→ **GOAL OF THE EXERCISE**: All lines after the one containing "F atom (charge 0, in", together with that line itself, should be written out exactly, down to the last line of the entries below.

DATA EXTRACTS: Begin

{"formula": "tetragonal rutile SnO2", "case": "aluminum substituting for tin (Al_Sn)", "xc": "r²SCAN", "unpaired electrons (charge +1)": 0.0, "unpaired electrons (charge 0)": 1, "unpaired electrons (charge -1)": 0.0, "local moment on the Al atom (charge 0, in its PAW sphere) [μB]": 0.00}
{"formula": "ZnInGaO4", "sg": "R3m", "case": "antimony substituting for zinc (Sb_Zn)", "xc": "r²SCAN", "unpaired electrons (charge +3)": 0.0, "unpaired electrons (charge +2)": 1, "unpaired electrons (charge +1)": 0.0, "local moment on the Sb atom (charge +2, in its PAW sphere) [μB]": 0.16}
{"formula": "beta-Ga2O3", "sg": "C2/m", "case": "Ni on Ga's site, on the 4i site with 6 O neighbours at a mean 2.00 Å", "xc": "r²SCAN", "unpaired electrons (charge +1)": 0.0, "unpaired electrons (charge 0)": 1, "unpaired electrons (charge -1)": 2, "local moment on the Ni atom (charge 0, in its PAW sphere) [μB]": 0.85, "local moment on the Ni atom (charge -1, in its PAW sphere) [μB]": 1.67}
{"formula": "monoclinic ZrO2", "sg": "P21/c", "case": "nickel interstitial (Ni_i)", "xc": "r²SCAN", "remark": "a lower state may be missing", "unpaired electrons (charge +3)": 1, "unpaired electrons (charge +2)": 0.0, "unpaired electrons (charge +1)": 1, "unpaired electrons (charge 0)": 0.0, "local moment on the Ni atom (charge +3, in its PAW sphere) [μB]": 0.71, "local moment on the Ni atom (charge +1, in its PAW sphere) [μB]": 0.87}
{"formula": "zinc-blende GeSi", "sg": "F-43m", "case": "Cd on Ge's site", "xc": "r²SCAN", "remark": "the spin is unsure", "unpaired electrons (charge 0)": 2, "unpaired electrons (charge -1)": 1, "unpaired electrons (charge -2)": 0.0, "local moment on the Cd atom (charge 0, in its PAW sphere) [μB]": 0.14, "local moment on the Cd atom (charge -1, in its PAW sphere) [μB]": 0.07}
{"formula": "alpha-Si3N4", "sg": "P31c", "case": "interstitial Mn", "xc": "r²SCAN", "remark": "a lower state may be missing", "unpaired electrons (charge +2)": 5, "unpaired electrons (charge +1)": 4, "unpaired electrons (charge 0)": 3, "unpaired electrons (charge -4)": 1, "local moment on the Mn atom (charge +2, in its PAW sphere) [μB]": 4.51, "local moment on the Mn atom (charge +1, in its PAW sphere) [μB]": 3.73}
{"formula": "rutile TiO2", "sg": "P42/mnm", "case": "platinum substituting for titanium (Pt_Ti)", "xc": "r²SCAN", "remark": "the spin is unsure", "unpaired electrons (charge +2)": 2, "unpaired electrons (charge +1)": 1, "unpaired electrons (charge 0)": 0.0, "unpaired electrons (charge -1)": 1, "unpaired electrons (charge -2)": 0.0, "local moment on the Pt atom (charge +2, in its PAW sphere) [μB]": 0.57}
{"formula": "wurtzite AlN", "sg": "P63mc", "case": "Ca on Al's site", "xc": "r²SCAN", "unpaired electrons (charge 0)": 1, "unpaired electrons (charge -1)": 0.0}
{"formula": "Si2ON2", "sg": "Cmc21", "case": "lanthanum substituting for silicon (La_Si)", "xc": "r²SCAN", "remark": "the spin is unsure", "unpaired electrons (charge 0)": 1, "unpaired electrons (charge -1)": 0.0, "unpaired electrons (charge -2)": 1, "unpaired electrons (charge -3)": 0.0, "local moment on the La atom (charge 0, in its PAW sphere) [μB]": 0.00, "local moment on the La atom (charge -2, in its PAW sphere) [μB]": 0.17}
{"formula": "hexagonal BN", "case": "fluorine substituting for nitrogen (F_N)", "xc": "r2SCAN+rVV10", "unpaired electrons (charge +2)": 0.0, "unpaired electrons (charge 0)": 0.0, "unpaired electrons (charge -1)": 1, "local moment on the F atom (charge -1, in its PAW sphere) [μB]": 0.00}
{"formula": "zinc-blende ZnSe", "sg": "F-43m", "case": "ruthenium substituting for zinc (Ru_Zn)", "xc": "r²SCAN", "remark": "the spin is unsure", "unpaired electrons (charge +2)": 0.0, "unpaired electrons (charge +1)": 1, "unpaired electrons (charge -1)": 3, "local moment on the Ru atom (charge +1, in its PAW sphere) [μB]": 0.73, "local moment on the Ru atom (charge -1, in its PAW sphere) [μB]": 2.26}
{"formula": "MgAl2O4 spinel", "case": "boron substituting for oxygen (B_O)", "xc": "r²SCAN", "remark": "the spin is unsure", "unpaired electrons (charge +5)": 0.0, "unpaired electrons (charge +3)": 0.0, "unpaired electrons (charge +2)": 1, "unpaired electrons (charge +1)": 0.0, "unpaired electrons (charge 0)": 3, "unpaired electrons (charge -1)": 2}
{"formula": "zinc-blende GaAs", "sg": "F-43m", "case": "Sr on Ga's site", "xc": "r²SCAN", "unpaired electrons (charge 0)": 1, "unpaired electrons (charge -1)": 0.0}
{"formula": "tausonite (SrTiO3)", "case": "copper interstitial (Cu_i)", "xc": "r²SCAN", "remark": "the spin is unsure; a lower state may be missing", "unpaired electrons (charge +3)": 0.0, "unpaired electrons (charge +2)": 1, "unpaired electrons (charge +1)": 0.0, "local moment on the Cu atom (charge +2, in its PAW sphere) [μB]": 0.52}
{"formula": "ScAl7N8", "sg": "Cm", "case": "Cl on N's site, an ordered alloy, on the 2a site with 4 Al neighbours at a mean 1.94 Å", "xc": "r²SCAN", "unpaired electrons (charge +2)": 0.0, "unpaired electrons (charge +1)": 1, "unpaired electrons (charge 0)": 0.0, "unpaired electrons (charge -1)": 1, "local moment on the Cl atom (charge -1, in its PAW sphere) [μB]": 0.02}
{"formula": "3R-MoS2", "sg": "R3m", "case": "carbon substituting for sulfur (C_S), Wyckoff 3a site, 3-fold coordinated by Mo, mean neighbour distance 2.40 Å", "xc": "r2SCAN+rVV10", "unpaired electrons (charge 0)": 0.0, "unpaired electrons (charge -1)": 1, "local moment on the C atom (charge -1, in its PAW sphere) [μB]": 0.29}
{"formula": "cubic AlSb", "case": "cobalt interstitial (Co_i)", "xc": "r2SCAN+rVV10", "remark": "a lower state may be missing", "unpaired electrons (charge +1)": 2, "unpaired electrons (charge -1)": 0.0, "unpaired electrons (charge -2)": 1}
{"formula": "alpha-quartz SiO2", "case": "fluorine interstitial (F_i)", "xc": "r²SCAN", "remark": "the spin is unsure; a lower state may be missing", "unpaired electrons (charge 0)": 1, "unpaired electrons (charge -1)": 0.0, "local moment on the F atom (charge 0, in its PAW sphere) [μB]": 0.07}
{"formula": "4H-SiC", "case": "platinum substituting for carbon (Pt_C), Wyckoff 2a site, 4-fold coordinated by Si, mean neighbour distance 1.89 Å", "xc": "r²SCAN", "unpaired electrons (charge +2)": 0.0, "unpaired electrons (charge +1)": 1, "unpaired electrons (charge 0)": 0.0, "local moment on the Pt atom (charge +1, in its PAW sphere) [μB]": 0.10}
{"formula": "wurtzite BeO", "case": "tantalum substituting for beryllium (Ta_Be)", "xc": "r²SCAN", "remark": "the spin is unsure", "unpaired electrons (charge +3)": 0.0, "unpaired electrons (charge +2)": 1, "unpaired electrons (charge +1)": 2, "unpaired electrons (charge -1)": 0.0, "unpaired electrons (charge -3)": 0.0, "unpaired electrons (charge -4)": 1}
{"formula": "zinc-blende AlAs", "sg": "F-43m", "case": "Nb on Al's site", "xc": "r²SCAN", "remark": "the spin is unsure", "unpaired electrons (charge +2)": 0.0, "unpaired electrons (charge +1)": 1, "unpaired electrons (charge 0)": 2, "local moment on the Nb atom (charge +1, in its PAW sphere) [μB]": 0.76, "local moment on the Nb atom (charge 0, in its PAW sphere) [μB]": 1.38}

DATA EXTRACTS: End

→ **RESPONSE TO THE EXERCISE**:
{"formula": "alpha-quartz SiO2", "case": "fluorine interstitial (F_i)", "xc": "r²SCAN", "remark": "the spin is unsure; a lower state may be missing", "unpaired electrons (charge 0)": 1, "unpaired electrons (charge -1)": 0.0, "local moment on the F atom (charge 0, in its PAW sphere) [μB]": 0.07}
{"formula": "4H-SiC", "case": "platinum substituting for carbon (Pt_C), Wyckoff 2a site, 4-fold coordinated by Si, mean neighbour distance 1.89 Å", "xc": "r²SCAN", "unpaired electrons (charge +2)": 0.0, "unpaired electrons (charge +1)": 1, "unpaired electrons (charge 0)": 0.0, "local moment on the Pt atom (charge +1, in its PAW sphere) [μB]": 0.10}
{"formula": "wurtzite BeO", "case": "tantalum substituting for beryllium (Ta_Be)", "xc": "r²SCAN", "remark": "the spin is unsure", "unpaired electrons (charge +3)": 0.0, "unpaired electrons (charge +2)": 1, "unpaired electrons (charge +1)": 2, "unpaired electrons (charge -1)": 0.0, "unpaired electrons (charge -3)": 0.0, "unpaired electrons (charge -4)": 1}
{"formula": "zinc-blende AlAs", "sg": "F-43m", "case": "Nb on Al's site", "xc": "r²SCAN", "remark": "the spin is unsure", "unpaired electrons (charge +2)": 0.0, "unpaired electrons (charge +1)": 1, "unpaired electrons (charge 0)": 2, "local moment on the Nb atom (charge +1, in its PAW sphere) [μB]": 0.76, "local moment on the Nb atom (charge 0, in its PAW sphere) [μB]": 1.38}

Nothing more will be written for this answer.